> [Work item]:
Only a number is required: the count of lines in the material below that contain "vertical".

> [Exercise inputs]:
========================
Calculated properties

initially clean Mo(100) after adsorption of 20.2 F atoms per nm², reaction F(g) → F(surface), 0.79 nm² cell | RPBE//r²SCAN+rVV10 (remark: r2SCAN+rVV10 missed its lab check; a rebuilt layer, which a real surface needn't reach; r2SCAN+rVV10's magnetism here may be an artefact) | average ΔE of reaction over the coverage range from zero to the present coverage -4.31 eV
amorphous In-Ga oxide (In:Ga = 1:1), O atom (bonded to 2 In and 2 Ga; 2.91 Å from the defect) at interstitial H (charge -1; as a hydroxyl; nearest metals Ga at 2.4 Å, Ga at 2.4 Å, Ga at 2.6 Å, In at 2.9 Å and In at 3.1 Å) | r2SCAN meta-GGA (remark: not checked against measurements; a learned potential made the glass; it may ionize in a larger cell; metals trap two of the electrons, and in HSE06 such forms are almost never as stable as charge +1; includes a lasting rearrangement of the glass; without the cell's charged background, about 0.2 eV higher per unit of positive charge; with the core hole its sign may differ) | initial-state contribution to the O 1s binding energy shift from the average over O atoms in the defect-free film -0.33 eV | initial-state O 1s core-level binding energy shift relative to the same atom in the defect-free structure -0.44 eV
bare AlN(10-10), O atom (in ClMoO2; bonded to Mo, and to Al of the surface) of reacted MoO2Cl2 (split into ClMoO2 (on Al and N) and Cl (on Al)), coverage 1.08 per nm² | r²SCAN ΔSCF on r²SCAN+rVV10 geometries (remark: not checked against measurements; other products may be lower) | O 1s CLS vs. Mo-bonded O in gas-phase MoO2Cl2 -3.19 eV | O 1s initial-state shift vs. Mo-bound O in MoO2Cl2(g) -1.92 eV | screening term in ΔEB(O 1s) relative to Mo-bound O in MoO2Cl2(g) -1.27 eV
methylated a-SiO2 slab modeling SiOCH, bearing 2.8 Si-CH3 groups and 1.4 OH groups per nm², hexanethiol adsorbed, 1.45 nm² cell, gas at 10 Pa | transition-state theory on optB88-vdW//r²SCAN+rVV10 (remark: not checked against measurements; one patch of a glass that a learned potential made; the slab may have a lower form) | log10 of the equilibrium site occupancy (fraction of sites) by the intact molecule at 250 °C, neglecting reactions -3.7
gaseous InMe(nPr), name: methyl(propyl)indium | ωB97M-V//ωB97X-D3(BJ) (remark: not checked against measurements) | vertical IE 6.65 eV | IP_ad 5.66 eV | EA_v 0.79 eV | adiabatic electron affinity (EA_a) 1.24 eV | vertical detachment energy (VDE) of the anion 1.48 eV
4H-SiC in P63mc, interstitial Ni, 4H polytype, neutral, 1e20 defects/cm³, averaged over directions | PBEsol (partly with r²SCAN force constants) + T-matrix and Boltzmann transport (remark: the same calculation in r2SCAN missed its lab check; from a small supercell, whose images affect the defect strongly) | phonon thermal conductivity at room temperature with mean free paths limited to 20 nm by boundary scattering 25.8 W/m·K | phonon thermal conductivity at room temperature with mean free paths limited to 100 nm by boundary scattering 56.2 W/m·K | phonon thermal conductivity at room temperature with mean free paths limited to 1000 nm by boundary scattering 96.2 W/m·K
bond scission step SiClOC(CH3)(CHC(CH3)(O))* → SiOC(CH3)(CHC(CH3)(O))* + Cl* on the Ru/Si termination of CsCl-type RuSi(110) | optB88-vdW//rev-vdW-DF2 (remark: not checked against measurements) | ΔE_rxn (species adsorbed separately) 0.89 eV
Mo(CO)3* dissociation to Mo(CO)2* + CO* on Si-terminated MoSi2(112) (tetragonal phase) | harmonic transition-state theory on rev-vdW-DF2 (remark: this method missed its lab check on barriers) | lg(k_fwd/s⁻¹) at 200 °C 5.3 | lg(k_fwd/s⁻¹) at 300 °C 6.6 | lg(k_fwd/s⁻¹) at 400 °C 7.5 | base-10 logarithm of the per-site reverse rate constant in s⁻¹ at 300 °C and unit coverages 10.9
Si-doped ZnO (P63mc, 6.25% of Zn sites substituted, 2.6×10²¹ cm⁻³), periodic array of neutral dopants, at the undoped r2SCAN lattice, no spin-orbit coupling | LAK on r²SCAN geometries (remark: the same calculation in HSE06 missed its lab check) | absorption-edge blueshift of the pristine host in the rigid-band approximation (RBA) at equivalent electron doping 2.721 eV | m*_opt (undoped host, rigid bands, same electron concentration) 0.697 m_e | unscreened plasma energy of the undoped host in the rigid-band approximation at the same electron concentration 3.24 eV
CO on the (0001) surface of ruthenium | optB88-vdW//rev-vdW-DF2 (remark: the same calculation in rev-vdW-DF2 missed its lab check) | binding energy to the surface (negative if bound) -1.99 eV | formation energy E_f with respect to gaseous CH4, H2O and H2 0.65 eV
a free-standing (101) film of 6 cation layers cut from tetragonal (P42/nmc) HfO2, indexed on a 3.6 × 3.6 × 5.2 Å cell, 1×2 cell, bare, doped with 1 Si for Hf per 89 Å² cell, dopants in the second cation layer | r²SCAN+rVV10 (remark: not checked against measurements) | Si substitution energy referenced to α-cristobalite (taken up) and monoclinic HfO2 (given off) 0.533 eV per Si | dopant-induced shift in the vacuum-level step ΔE_vac (dopant side minus far side) -0.01 eV
the gas-phase dissociation SbCl2Br → SbCl2 + Br | PBE0-D3(BJ)//ωB97X-D3(BJ) (remark: not checked against measurements) | bond dissociation energy D_0 2.82 eV
pair of neutral Ge and Hf atoms in vacuum, lowest electronic state found, spin-unrestricted | scalar-relativistic ωB97M-V (remark: unlike r2SCAN's) | 2M_S at R = 1.3 Å 0.00 | 2M_S at R = 2.2 Å 2
hydroxylated m-ZrO2(-111) surface with terminal OH, bridging OH and H2O coverages of 2.3, 2.3 and 2.3 nm⁻² | PBEsol ΔSCF on r²SCAN+rVV10 geometries (remark: its lab check passed, but had no case like this; its calibration, in a metal, may not carry over) | vacuum-referenced Zr 3d5/2 XPS binding energy of the interior component at a depth of roughly 5 Å (calibrated to a single measured peak) 185.86 eV
interstitial O2 in amorphous InGaZnO_x (In:Ga:Zn = 5:1:6), at a site beside a void where it rests at charge 0 as a triplet O2 molecule, with O bonded to Zn at 2.33 Å, and O bonded to In at 2.56 Å, Fermi level at the conduction band minimum, against O2 gas | HSE06 (relaxed in HSE06) (remark: a learned potential made the glass; not checked against measurements, and a related check on crystals missed; without dispersion; one site in one model) | defect formation energy E^f[X^q] for q = 0 1.50 eV
lone titanium atom on a free-standing one-layer 1T-HfS2 membrane with one missing S atom in the top face, where it lands from below | r²SCAN+rVV10 (remark: this method missed its lab check) | vertical displacement from the sheet midplane, upward positive -2.02 angstrom
reaction ScCp2Cl* → Sc(cyclo[CCHCHCHCH])CpCl* + H* on Al/Sc-terminated Al3Sc(111) | optB88-vdW//rev-vdW-DF2 (remark: this method puts whole depositions too far uphill) | ΔE_rxn (species adsorbed separately) -0.83 eV
amorphous In-Ga-Zn oxide (In:Ga:Zn = 4:2:3), In atom (bonded to 5 O; 2.46 Å from the defect) at interstitial H (charge -1; as H on metal; nearest metals In at 1.8 Å, In at 2.2 Å, Zn at 2.4 Å, In at 2.5 Å and In at 3.1 Å) | HSE06 on r²SCAN geometries (remark: such values missed their lab check, which had only other elements; a learned potential made the glass; usually not the lowest form at this charge) | quadrupole coupling constant C_Q of ¹¹⁵In 264 MHz
amorphous InGaZnO4 with 6.9 OH per nm², surface O atom (bonded to Ga, and to Ta of the adsorbate; 1.0 Å below the adsorbate-free surface's top heavy atom) beside reacted TaCl5 (split into Cl4Ta (on In and O) and Cl (on Ga)), coverage 0.86 per nm² | r²SCAN on r²SCAN+rVV10 geometries (remark: one small patch, and a learned potential made the glass; the surface is metastable, as it has a lower form; other products may be lower) | Bader effective charge of oxygen in the ground state -1.17 e | final-state Bader charge of O, including the core-hole charge -0.74 e
rutile TiO2 in P42/mnm, Ag on Ti's site | DD-RSH-CAM (remark: less sure for a partly filled d or f shell) | ε(-/2-) − Ev 1.46 eV | Ec − ε(-/2-) 2.62 eV | ε(2-/3-) − Ev 2.15 eV | Ec − ε(2-/3-) 1.92 eV
dissociation of adsorbed Ta(CH3O)3(NH2) to adsorbed Ta(CH3O)3 and NH2 on N-terminated ε-TaN(10-11) | optB88-vdW//rev-vdW-DF2 (remark: this method puts whole depositions too far uphill) | ΔE_rxn (species adsorbed separately) -0.27 eV
Si(100)-(2×1), with one H on each dimer atom, band of the umbrella of CH3 bonded to N (4 modes per cell) at the reacting site after the step Si-H* + HfCp(NMe2)3 → Si-Hf(C5H5)(NMe2)2* + HNMe2, 1.2 nm² cell | r²SCAN+rVV10 (remark: not checked against measurements; this method's intensities are noisy on Si and Ge, and weak ones by twofold or more; the product may have lower forms) | IIR per cell (E ⊥ surface) 1.5 km/mol
interstitial O in a non-crystalline In-Ga-Zn mixed oxide (In:Ga:Zn = 2:1:1 by moles of metal), at a site where it rests at charge 0 as a peroxide ion, with O bonded to Ga at 2.05 Å, In at 2.49 Å, In at 2.60 Å, and O bonded to In at 2.15 Å, In at 2.21 Å, Fermi level at the conduction band minimum, against ½O2 | HSE06 hybrid DFT (remark: a learned potential made the glass; not checked against measurements, and a related check on crystals missed; one site in one model; includes a lasting rearrangement of the glass) | defect formation energy E^f[X^q] for q = 0 0.79 eV
clean Co(0001), reaction Ru(tmm)(CO)3 → Ru(tmm)(CO)2* + CO* (Ru(tmm)(CO)3 = tricarbonyl(trimethylenemethane)ruthenium) at a full inhibitor layer of acetylacetone (enol) (bound by Hacac → C5H7O2* + ½ H2; 2.7 per nm²), less one molecule per cell,, 1.47 nm² cell | optB88-vdW//r²SCAN+rVV10 (remark: not checked against measurements; a higher saddle may lie on the way; from a constrained structure, not a true saddle) | transition-state level, with the zero of energy at the separated reactants -1.49 eV | barrier height measured from the adsorbed state 0.82 eV | ΔETS = ETS(with inhibitor) − ETS(without inhibitor), best site on each surface 0.74 eV
o-hafnium dioxide in Pca2_1, Si at the Hf position, charge +1, spin 1/2, about C1 symmetry, nucleus: O with 3 Hf at 2.00 to 2.22 Å, 2.84 Å from the atom with the most spin | HSE06 hybrid DFT (remark: the electron may be partly the host's own) | oxygen-17 hyperfine interaction tensor eigenvalue closest to zero -0.71 MHz | ¹⁷O HFC principal value Aii (second largest in magnitude) -0.81 MHz | largest-magnitude principal value of the ¹⁷O hyperfine tensor -15.0 MHz | core-polarization contribution to the ¹⁷O isotropic hyperfine coupling constant 3.81 MHz
bare Ir(111), surface Ir atom (bonded to 9 Ir, and to C of the adsorbate; 0.1 Å above the adsorbate-free surface's top heavy atom; one of 2 alike) beside intact adsorbed benzene, coverage 0.98 per nm² | r²SCAN ΔSCF on r²SCAN+rVV10 geometries (remark: its lab check passed, but had no case like this) | Ir 4f7/2 binding energy (referenced to the Fermi level, calibrated to one measured line) 60.41 eV | ΔBE(Ir 4f7/2) vs. the substrate peak -0.40 eV | Ir 4f7/2 BE shift from the substrate line (initial-state part only) -0.50 eV | Ir 4f7/2 final-state shift vs. the substrate line 0.10 eV
gas-phase reaction HfCpCl3 + Si(OH)(CH3)(OSiH3)2 → Hf(OSi(CH3)(OSiH3)2)Cl3 + CpH, second reactant: a molecular model of a silanol beside a methyl; surface modeled: a low-k organosilicate | PW6B95-D3(BJ)//ωB97X-D3(BJ) (remark: not checked against measurements; another of the model's groups binds in the highest saddle, which may lie too low) | 298 K activation enthalpy for the singlet channel measured from the separated-reactant asymptote 45.1 kJ/mol
interstitial H in amorphous In-Zn oxide (In:Zn = 1:1), mean over samples | HSE06 (relaxed in HSE06) + transition-state theory with r²SCAN prefactors (remark: a learned potential made the glass; the activation energy is too high, to judge by measurements) | lg(D / cm² s⁻¹) at 100 °C for q = +1 -17.4 | lg(D / cm² s⁻¹) at 200 °C for q = +1 -14.1 | lg(D / cm² s⁻¹) at 300 °C for q = +1 -11.9 | lg(D / cm² s⁻¹) at 400 °C for q = +1 -10.4
gas-phase reaction Ti(iBu)(NMe2)3 → Ti(NMe2)3 + iBu | a collision-limit estimate on PBE0-D3(BJ) (remark: not checked against measurements) | common logarithm of an upper bound on the high-pressure-limit rate constant in s⁻¹ at 200 °C -6.9 | common logarithm of an upper bound on the high-pressure-limit rate constant in s⁻¹ at 300 °C -2.1 | common logarithm of an upper bound on the high-pressure-limit rate constant in s⁻¹ at 400 °C 1.2
the gas-phase reaction ZnCl2(CO) → ZnCl2 + CO | PBE0-D3(BJ) | d_reactant(Zn-C), leaving ligand 2.486 angstrom | sum of Wiberg-Mayer bond orders to the leaving ligand 0.09 | reciprocal of the compliance constant of the bond that breaks 11 N/m | q_Bader(leaving ligand) in the reactant 0.05 e | electronic dissociation energy to unrelaxed fragments 27 kJ/mol
amorphous oxide with a metal composition of In:Ga:Zn = 3:2:1, In atom (bonded to 6 O; 3.79 Å from the defect) at an O vacancy holding one H (charge -1; as H on metal; the missing O was bonded to 2 In and 2 Ga; nearest metals In at 2.0 Å, In at 2.3 Å, Ga at 2.3 Å, Ga at 2.3 Å and In at 2.9 Å) | r2SCAN meta-GGA (remark: not checked against measurements; a learned potential made the glass; it may ionize in a larger cell; metals trap two of the electrons, and in HSE06 such forms are almost never as stable as charge +1; without the cell's charged background, about 0.2 eV higher per unit of positive charge; with the core hole its sign may differ) | initial-state contribution to the In 1s binding energy shift from the average over In atoms in the defect-free film 0.14 eV | initial-state In 1s core-level binding energy shift relative to the same atom in the defect-free structure -0.06 eV
SiCl2I2 adsorbed on Si-terminated ZrSi2(021) (axes c < a < b) | RPBE//rev-vdW-DF2 (remark: the same calculation in rev-vdW-DF2 missed its lab check) | binding energy to the surface (negative if bound) 0.49 eV | reaction energy of formation from gaseous HCl, SiH4, HI and H2 -2.01 eV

According to r²SCAN, NiSn₆Y₂ (Cmmm) has a volume of 24.2 Å^3/atom.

At the HSE06 on r2SCAN geometries level, an O atom (bonded to 2 In and 1 Zn; 3.53 Å from the defect) at an O vacancy (charge +2; the missing O was bonded to 1 In, 1 Ga and 1 Zn; nearest metals Ga at 2.1 Å, Zn at 2.1 Å, In at 2.5 Å, Ga at 3.0 Å and Zn at 3.4 Å) in amorphous InGaZnO4 (remark: such values missed their lab check; a learned potential made the glass) shows a ¹⁷O NMR quadrupolar coupling parameter C_Q of 5.34 MHz.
With r²SCAN+rVV10, we obtain for a (112) slab of SnCo₂Ti₂Te [P4̄m2] (nonmagnetic calculation) a surface energy of 2.10 J/m2.
Calculations on a (101̄0) slab of Cu₂LaBS₄ [P3₁21] with DFT-r2SCAN yield a surface energy of 0.64 J/m2.
With r²SCAN+rVV10, we obtain for a (321) slab of PbZr₆Te [Pm3̄] a surface energy of 1.57 J/m2.
With DFT-PBEsol, we obtain for a (217) slab of Re₃Nb₂Ta₂ [I4/mmm] a surface energy of 3.47 J/m2.
With r²SCAN+rVV10, we obtain for a (110) slab of cotunnite-type PbF₂ a surface energy of 0.46 J/m2.
With DFT-r2SCAN, we obtain for the (20-1) surface of monoclinic Gd2O3 [C2/m] a surface energy of 0.87 J/m2.
Calculations on a (210) slab of Cd₂Ge₂As₃P [C2] with r²SCAN+rVV10 yield a surface energy of 0.77 J/m2.
Calculations on the (112) surface of Pd2CuGa [I4/mmm] with DFT-PBEsol yield a surface energy of 1.50 J/m2.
========================
> [Solution]:
2